» What is expected: Please restate exactly the lines of the data below, beginning with the line containing "O 10.897 2.151 14.258" and ending with the last line.

» Source records:
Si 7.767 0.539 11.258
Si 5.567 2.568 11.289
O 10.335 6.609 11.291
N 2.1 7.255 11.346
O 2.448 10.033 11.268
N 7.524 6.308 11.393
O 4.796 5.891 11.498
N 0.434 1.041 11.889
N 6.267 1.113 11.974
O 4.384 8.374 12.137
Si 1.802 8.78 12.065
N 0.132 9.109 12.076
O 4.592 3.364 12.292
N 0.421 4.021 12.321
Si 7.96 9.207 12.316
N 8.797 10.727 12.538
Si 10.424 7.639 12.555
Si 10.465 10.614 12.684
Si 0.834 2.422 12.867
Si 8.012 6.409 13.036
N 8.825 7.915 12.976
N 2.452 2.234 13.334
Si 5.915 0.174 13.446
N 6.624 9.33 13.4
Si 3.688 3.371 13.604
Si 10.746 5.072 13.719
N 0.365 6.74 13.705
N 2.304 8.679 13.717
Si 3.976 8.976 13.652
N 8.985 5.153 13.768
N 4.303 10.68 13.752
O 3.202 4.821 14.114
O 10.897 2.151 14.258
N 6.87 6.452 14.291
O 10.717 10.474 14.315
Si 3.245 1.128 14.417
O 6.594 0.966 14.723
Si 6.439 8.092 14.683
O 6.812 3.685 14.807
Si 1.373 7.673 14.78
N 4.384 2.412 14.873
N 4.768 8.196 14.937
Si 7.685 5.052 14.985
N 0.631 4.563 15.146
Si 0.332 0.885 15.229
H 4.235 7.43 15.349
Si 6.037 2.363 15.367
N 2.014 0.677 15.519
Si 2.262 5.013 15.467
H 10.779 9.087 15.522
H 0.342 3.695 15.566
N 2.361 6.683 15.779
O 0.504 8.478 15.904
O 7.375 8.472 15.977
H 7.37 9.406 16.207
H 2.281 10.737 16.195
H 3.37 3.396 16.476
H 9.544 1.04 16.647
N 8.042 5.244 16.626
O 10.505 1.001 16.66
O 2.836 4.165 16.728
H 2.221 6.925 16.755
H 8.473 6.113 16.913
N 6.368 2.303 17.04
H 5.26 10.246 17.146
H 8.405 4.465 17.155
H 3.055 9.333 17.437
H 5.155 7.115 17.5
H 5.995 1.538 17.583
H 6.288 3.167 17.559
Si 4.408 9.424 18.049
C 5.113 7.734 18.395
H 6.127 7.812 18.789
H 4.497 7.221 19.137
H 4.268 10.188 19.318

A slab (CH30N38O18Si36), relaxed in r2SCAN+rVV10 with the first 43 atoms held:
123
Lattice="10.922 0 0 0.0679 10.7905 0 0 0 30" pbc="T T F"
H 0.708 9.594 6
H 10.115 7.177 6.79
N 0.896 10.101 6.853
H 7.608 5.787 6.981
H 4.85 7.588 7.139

» Solution:
O 10.897 2.151 14.258
N 6.87 6.452 14.291
O 10.717 10.474 14.315
Si 3.245 1.128 14.417
O 6.594 0.966 14.723
Si 6.439 8.092 14.683
O 6.812 3.685 14.807
Si 1.373 7.673 14.78
N 4.384 2.412 14.873
N 4.768 8.196 14.937
Si 7.685 5.052 14.985
N 0.631 4.563 15.146
Si 0.332 0.885 15.229
H 4.235 7.43 15.349
Si 6.037 2.363 15.367
N 2.014 0.677 15.519
Si 2.262 5.013 15.467
H 10.779 9.087 15.522
H 0.342 3.695 15.566
N 2.361 6.683 15.779
O 0.504 8.478 15.904
O 7.375 8.472 15.977
H 7.37 9.406 16.207
H 2.281 10.737 16.195
H 3.37 3.396 16.476
H 9.544 1.04 16.647
N 8.042 5.244 16.626
O 10.505 1.001 16.66
O 2.836 4.165 16.728
H 2.221 6.925 16.755
H 8.473 6.113 16.913
N 6.368 2.303 17.04
H 5.26 10.246 17.146
H 8.405 4.465 17.155
H 3.055 9.333 17.437
H 5.155 7.115 17.5
H 5.995 1.538 17.583
H 6.288 3.167 17.559
Si 4.408 9.424 18.049
C 5.113 7.734 18.395
H 6.127 7.812 18.789
H 4.497 7.221 19.137
H 4.268 10.188 19.318

A slab (CH30N38O18Si36), relaxed in r2SCAN+rVV10 with the first 43 atoms held:
123
Lattice="10.922 0 0 0.0679 10.7905 0 0 0 30" pbc="T T F"
H 0.708 9.594 6
H 10.115 7.177 6.79
N 0.896 10.101 6.853
H 7.608 5.787 6.981
H 4.85 7.588 7.139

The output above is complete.